Problem requirements. Starting from the line that contains "[HLE17] Mn2PbSeTe2 (P3m1)", reproduce each line exactly through the end of the material, and include no other lines.

Source material.
Within PBEsol, the Ti-Ir compound TiIr2 in Cmmm is found to have a density of states within about 0.2 eV of the Fermi level of 0.592 states/eV per atom, a shear modulus (Hill average) of 147.9 GPa, a Young's modulus (Hill average) of 379.8 GPa, a Poisson's ratio (Hill average) of 0.284, a longitudinal speed of sound in a polycrystal of 5.413 km/s and a transverse speed of sound in a polycrystal of 2.973 km/s.
Within WC, the titanium silicide TiSi in Cmmm is found to have a density of states within about 0.2 eV of the Fermi level of 0.550 states/eV per atom and a mean Fermi velocity of 4.267 10⁵ m/s.
Within HSE06, AuAg2Sn4 in C2/m (-1.5% biaxial strain in the (001) plane) is found to have a density of states within about 0.2 eV of the Fermi level of 0.329 states/eV per atom.
Ti2Ag3 in I4/mmm was studied in rMS-RPBEl, where its density of states within about 0.2 eV of the Fermi level equals 0.651 states/eV per atom, its spin polarisation near the Fermi level equals 3.69 % and its largest spin moment on one atom equals 0.816 μB.
Within HSE06, the Ca-Tl-Bi compound CaTl2Bi2 in I4/mmm is found to have a density of states within about 0.2 eV of the Fermi level of 0.453 states/eV per atom and an energy relative to the P63/mmc structure of -9.30 meV/atom.
the Pt-Al compound Pt8Al in I4/mmm (under uniaxial strain of -3% in the [001] direction) was studied in SCAN, where its density of states within about 0.2 eV of the Fermi level equals 0.844 states/eV per atom.
Within OFR2, ErZrCo2 in Fm-3m is found to have a density of states within about 0.2 eV of the Fermi level of 0.562 states/eV per atom, a mean Fermi velocity of 3.728 10⁵ m/s, a spin polarisation near the Fermi level of 8.81 % and a largest spin moment on one atom of 2.642 μB.
Within r2SCAN, the Ti-Ta-Cr compound Ti2TaCr in P4/mmm is found to have a density of states within about 0.2 eV of the Fermi level of 1.349 states/eV per atom and a mean Fermi velocity of 3.203 10⁵ m/s.
Sc4AuAg2Cd in R-3m was studied in WC, where its density of states within about 0.2 eV of the Fermi level equals 0.888 states/eV per atom.
Within AM05, MAX-phase Ti2GaN is found to have a density of states within about 0.2 eV of the Fermi level of 0.408 states/eV per atom.
MnCoCd2 in P4/mmm was studied in r2SCAN, where its density of states within about 0.2 eV of the Fermi level equals 0.345 states/eV per atom, its mean Fermi velocity equals 7.255 10⁵ m/s, its spin polarisation near the Fermi level equals -14.68 %, its largest spin moment on one atom equals 4.087 μB and its orbital moment of the most magnetic element equals 0.000 μB.
Within r2SCAN, the Cr-Ru-Fe-Ga compound CrRuFeGa in F-43m (fixed CrRuFeAl cell) is found to have a density of states within about 0.2 eV of the Fermi level of 0.753 states/eV per atom, a mean Fermi velocity of 2.124 10⁵ m/s, a spin polarisation near the Fermi level of -34.48 % and a largest spin moment on one atom of 2.354 μB.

DFT results

HSE06 run on Ir2Si(110) slab (Fm-3m, No. 225), thickness t = 11.9 Å finished: work function Φ = 5.10 eV
r²SCAN+rVV10 run on Mn6Ge2P (P-62m), (10-10) surface, 10.9 Å film finished: work function Φ = 4.34 eV
HSE06 run on MgHf4N5(100) slab (I4/m, No. 87), thickness t = 10.6 Å finished: work function Φ = 2.35 eV
PBEsol run on AgAsS(001) slab (Pnma, No. 62), thickness t = 8.9 Å finished: work function Φ = 4.75 eV
r²SCAN+SOC run on Ta4In(001) slab (I4/m, No. 87), thickness t = 3.5 Å finished: work function Φ = 3.47 eV
PBEsol run on HfFeGe (I4/mmm), (100) surface, 7.5 Å film finished: work function Φ = 4.47 eV
LDA run on TiTaNbIr(110) slab (F-43m, No. 216), thickness t = 11.2 Å finished: work function Φ = 4.16 eV
HISS run on YGe3(110) slab (Cmcm, No. 63), thickness t = 3.9 Å finished: work function Φ = 3.29 eV
r2SCAN run on Co2NiAl4 (R3m), (11-20) surface, 6.8 Å film finished: work function Φ = 4.27 eV
r2SCAN run on Ca2AlF8(100) slab (C2/m, No. 12), thickness t = 8.8 Å finished: work function Φ = 8.04 eV
r2SCAN run on Y3RhPd2In2Sn(010) slab (Amm2, No. 38), thickness t = 19.7 Å finished: work function Φ = 3.53 eV
LDA run on Ag3Cu(11-20) slab (P-6m2, No. 187), thickness t = 8.4 Å finished: work function Φ = 4.63 eV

First-principles data

[DFT-HSE06] Al2MgO4 (R3m), -3.6% [11-20] uniaxial strain (remark: doubtful): hole effective mass mh* harmonically averaged over directions = 1.696 mₑ
[SG4] NbTaI6Br2 (C2) (remark: doubtful: the gap is so narrow that the bands may be inverted): hole effective mass mh* harmonically averaged over directions = 0.758 mₑ
[DFT-PBEsol] Zr2TiCr2N5 (R3m): DOS near EF (about ±0.2 eV) = 0.325 states/eV per atom, spin polarisation near the Fermi level = -16.46 %, highest spin magnetic moment among all atomic sites = 1.822 Bohr magnetons
[SCAN+rVV10] Ga3AgIr4 (P4/mmm) (remark: doubtful): DOS near EF (about ±0.2 eV) = 0.329 states/eV per atom
[DFT-r2SCAN] Nb5Co (Cmmm): average volume per atom = 16.7 Å³ per atom
[r²SCAN+D3(BJ)] ZrSn2Te6 (P-31c): DOS near EF (about ±0.4 eV) = 0.599 states/eV per atom
[rev-vdW-DF2] MnCr3Se8 (R-3m), (0001) in-plane biaxial strain of -4.5%: average volume per atom = 19.6 Å³ per atom
[DFT-PBEsol] HgCdSi2P4 (I-4): ρ = 4.903 g/cm³, average nearest-neighbor distance = 2.325 Å, a = 5.626 Å, c = 10.55 Å, mean Cd-site bond distance (CN = 4) = 2.531 Å
[DFT-PBEsol] Co5Mn4 (I4/mmm): average volume per atom = 10.9 Å³ per atom
[PBEsol+SOC] L12 Pd3Fe (Pm-3m), -1.6% [110] uniaxial strain: DOS near EF (about ±0.2 eV) = 0.904 states/eV per atom, highest spin magnetic moment among all atomic sites = 3.239 Bohr magnetons, maximum on-site orbital magnetic moment (absolute value) = 0.075 Bohr magnetons [experiment: unstrained Pd3Fe (Cu3Au type, Pm-3m): ordered moment = 3.1 μB (for Fe, atomically ordered, neutron diffraction)]
[DFT-r2SCAN] half-Heusler PbPtZr: ΔHf = -0.90 eV per atom
[r²SCAN+D3(BJ)] Cu2Te (Cmcm), (010) in-plane biaxial strain of +1%: average volume per atom = 19.2 Å³ per atom
[DFT-PBEsol] Au2TaNb2 (I4/mmm): C33 = 303.7 GPa, C44 = 80.23 GPa, νH = 0.341, polycrystalline P-wave velocity = 4.514 km s⁻¹, aggregate shear-wave velocity VS = 2.219 km s⁻¹, Debye temperature from elastic constants = 287.1 K
[DFT-r2SCAN] Co5Zr4Mg (P4/mmm): spin polarisation near the Fermi level = 29.92 %
[DFT-r2SCAN] HfTi5 (Amm2), in the unit cell of Ti5Ta: DOS near EF (about ±0.2 eV) = 0.974 states/eV per atom
[PET-OMAD-S (machine-learned potential)] WNbAgO6 (P-421m) (remark: without LO-TO splitting): highest phonon wavenumber at q = 0 (without LO–TO splitting) = 930 1/cm
[DFT-HSE06] NbSiC2 (R3m) (remark: doubtful: it includes the strain energy of another functional's geometry): ΔHf = 0.10 eV per atom
[DFT (LDA)] FeYI (P-3m1), in the unit cell of YGaI: DOS near EF (about ±0.2 eV) = 0.424 states/eV per atom, spin polarisation near the Fermi level = -53.28 %, highest spin magnetic moment among all atomic sites = 1.374 Bohr magnetons
[HSE06+D3] C9H7P3 (P-1): average volume per atom = 14.0 Å³ per atom
[AM05] AlCo4Ti5 (P4/mmm): highest spin magnetic moment among all atomic sites = 0.488 Bohr magnetons
[PET-OMAD-S (machine-learned potential)] D019 SnTi3 (P63/mmc), (0001) in-plane biaxial strain of -2%: average volume per atom = 16.8 Å³ per atom
[MS-B86bl] Sc6Mg2O (Fm-3m), at 3 GPa: DOS near EF (about ±0.2 eV) = 0.964 states/eV per atom
[HLE17] Mn2PbSeTe2 (P3m1) (remark: not the ground state): net spin moment = 1.67 μB/atom
[DFT (LDA)] C8H5BrN2O6 (P-1) (remark: doubtful): average electron effective mass = 8.66 mₑ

Response for this exercise.
[HLE17] Mn2PbSeTe2 (P3m1) (remark: not the ground state): net spin moment = 1.67 μB/atom
[DFT (LDA)] C8H5BrN2O6 (P-1) (remark: doubtful): average electron effective mass = 8.66 mₑ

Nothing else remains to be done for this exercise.